• _Required work_: An exact transcription of the lines below, from the first through the one containing "- beryllium zinc", is the only output wanted.

Collected data:
First-principles data

- yttrium gallium aluminum arsenide (Y2Ga2AlAs5) (R3m, no. 160): HSE volume per atom 27.0 A^3/atom
- magnesium zinc oxide (Mg2Zn5O7) (R3m, no. 160): LDA theoretical min. direct gap 1.038 eV
- TiSnS4 (P3m1), -3% biaxial strain in the (0001) plane, other dimensions held: PET-OMat-S+D3(BJ) (machine-learned potential) (remark: without LO-TO splitting) highest phonon wavenumber at q = 0 (without LO–TO splitting) 395 cm^-1
- TiPtAl (P63/mmc), +2.4% uniaxial strain along [11-20]: GGA-PBEsol minimum optical phonon frequency ω_min at the Γ point (imaginary modes negative) 75.09 cm^-1
- KNa2PO4 (I-42m, no. 121): GGA-PBEsol modulus of rigidity (Hill average) 23.72 GPa, E_VRH 61.27 GPa, C11 111.6 GPa, C12 22.17 GPa, C13 38.10 GPa
- beryllium zinc telluride (BeZnTe2) (P-4m2, no. 115): SevenNet-0+D3(BJ) (machine-learned potential) volume per atom 24.8 A^3/atom
- titanium fluoride (TiF) (R-3m, no. 166), P = 6 GPa: HSE06+D3(BJ) density of states within about 0.2 eV of the Fermi energy 0.212 states/eV per atom, average Fermi velocity 1.453 10⁵ m/s
- AgSc3As2Se2 (P-4m2): HSE theoretical min. direct gap 2.295 eV, harmonic average of the effective mass of holes over crystal directions 1.022 mₑ
- SrTiP2O8 (P-3, no. 147): GGA-PBEsol D_calc 3.570 g cm⁻³, mean distance to the closest neighbouring atom 1.672 Å, lattice parameter along the a axis 4.992 Å, lattice parameter c 7.014 Å, average of the 6 shortest interatomic distances from the Ti site 1.929 Å; vs experiment: SrTiP2O8 (C2/c): density = 3.492 g/cm³ (single crystal, 298 K, X-ray density, single-crystal X-ray diffraction)
- intermetallic RuAu3 (Pm-3m, no. 221): BEEF-vdW ΔE_f 0.44 eV per atom
- ordered AgAlS0.5Se1.5 (C2, no. 5), +2.4% [100] uniaxial strain: PET-OMAD-S (machine-learned potential) E_strain 1.771 meV/atom, applied uniaxial stress (σ > 0 for tension) 1.050 GPa
- yttrium silicide (Y2Si) (R-3m, no. 166): PET-OMat-S (machine-learned potential) (remark: without LO-TO splitting) highest phonon wavenumber at q = 0 (without LO–TO splitting) 261 cm^-1
- intermetallic Ti2MoAl (Fm-3m, no. 225): LDA density of states within about 0.2 eV of the Fermi energy 0.710 states/eV per atom, average Fermi velocity 3.203 10⁵ m/s
- calcium oxide (CaO2) (C2/c, no. 15), +3% axial strain along [010] at fixed cross-section: HSE theoretical electronic band gap 5.26 eV
- Zr2SnS2Se4 (P3m1, no. 156), +1.2% [11-20] uniaxial strain: rVV10 minimum optical phonon frequency ω_min at the Γ point (imaginary modes negative) 21.16 cm^-1
- ordered AlP0.25As0.5Sb0.25 (R3m, no. 160), P = 1.5 GPa: HSE12s theoretical electronic band gap 0.92 eV
- magnesium lanthanum copper phosphide (MgLaCuP2) (P3m1, no. 156): OFR2 theoretical min. direct gap 1.281 eV
- PCl3 (P-1): r²SCAN+D3(BJ) volume per atom 27.8 A^3/atom
- ilmenite-type ZnSnO3 (R-3), -3% biaxial strain in the (0001) plane: GGA-PBEsol E_strain 23.44 meV/atom, mean biaxial stress (tension positive) -11.19 GPa
- lead mercury magnesium telluride (PbHg2MgTe4) (I-4, no. 82): TASK (remark: doubtful) effective mass of electrons 0.57 mₑ
- Cs2GeCl5I (I4mm, no. 107), biaxially strained by +1.5% in the (110) plane, cell otherwise fixed: GGA-PBEsol (remark: doubtful) mean high-frequency relative permittivity 3.307, n_avg (long-wavelength limit, mean over directions) 1.819
- α-ThSi2-type LaGe2, +1.5% [001] uniaxial strain: GGA-PBEsol (remark: without LO-TO splitting) highest phonon wavenumber at q = 0 (without LO–TO splitting) 218 cm^-1
- stannite Cu2ZnGeS4, -1.5% biaxial strain parallel to (001): GGA-PBEsol minimum optical phonon frequency ω_min at the Γ point (imaginary modes negative) 80.33 cm^-1
- Sr2CoIrIn4 (Amm2): GGA-PBEsol volume per atom 23.0 A^3/atom
- FePtNi (I4mm), +2.4% biaxial strain in the (110) plane: r²SCAN minimum optical phonon frequency ω_min at the Γ point (imaginary modes negative) 106.1 cm^-1
- Ba2As2O7 (Imma, no. 74): TM theoretical electronic band gap 0.66 eV
- yttrium iridium rhodium carbide (YIrRh2C) (P4/mmm, no. 123): PET-OMat-S (machine-learned potential) volume per atom 14.7 A^3/atom
- BaSrRuCdO6 (Cm, no. 8): r²SCAN net spin moment 0.20 μB per atom
- strontium titanium aluminum oxide (Sr3TiAl2O9) (P-3m1, no. 164): r²SCAN minimum optical phonon frequency ω_min at the Γ point (imaginary modes negative) 132.1 cm^-1
- HfNb2Mo (P4/mmm), +3% shear strain between [001] and [100]: LDA theoretical electronic band gap 0.00 eV
- beryllium mercury magnesium telluride (BeHgMg2Te4) (R3m, no. 160): HSE theoretical electronic band gap 1.67 eV
- intermetallic YPt2Sn (Fm-3m, no. 225): GGA-PBEsol minimum optical phonon frequency ω_min at the Γ point (imaginary modes negative) 41.56 cm^-1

• _Result of the exercise_:
First-principles data

- yttrium gallium aluminum arsenide (Y2Ga2AlAs5) (R3m, no. 160): HSE volume per atom 27.0 A^3/atom
- magnesium zinc oxide (Mg2Zn5O7) (R3m, no. 160): LDA theoretical min. direct gap 1.038 eV
- TiSnS4 (P3m1), -3% biaxial strain in the (0001) plane, other dimensions held: PET-OMat-S+D3(BJ) (machine-learned potential) (remark: without LO-TO splitting) highest phonon wavenumber at q = 0 (without LO–TO splitting) 395 cm^-1
- TiPtAl (P63/mmc), +2.4% uniaxial strain along [11-20]: GGA-PBEsol minimum optical phonon frequency ω_min at the Γ point (imaginary modes negative) 75.09 cm^-1
- KNa2PO4 (I-42m, no. 121): GGA-PBEsol modulus of rigidity (Hill average) 23.72 GPa, E_VRH 61.27 GPa, C11 111.6 GPa, C12 22.17 GPa, C13 38.10 GPa
- beryllium zinc telluride (BeZnTe2) (P-4m2, no. 115): SevenNet-0+D3(BJ) (machine-learned potential) volume per atom 24.8 A^3/atom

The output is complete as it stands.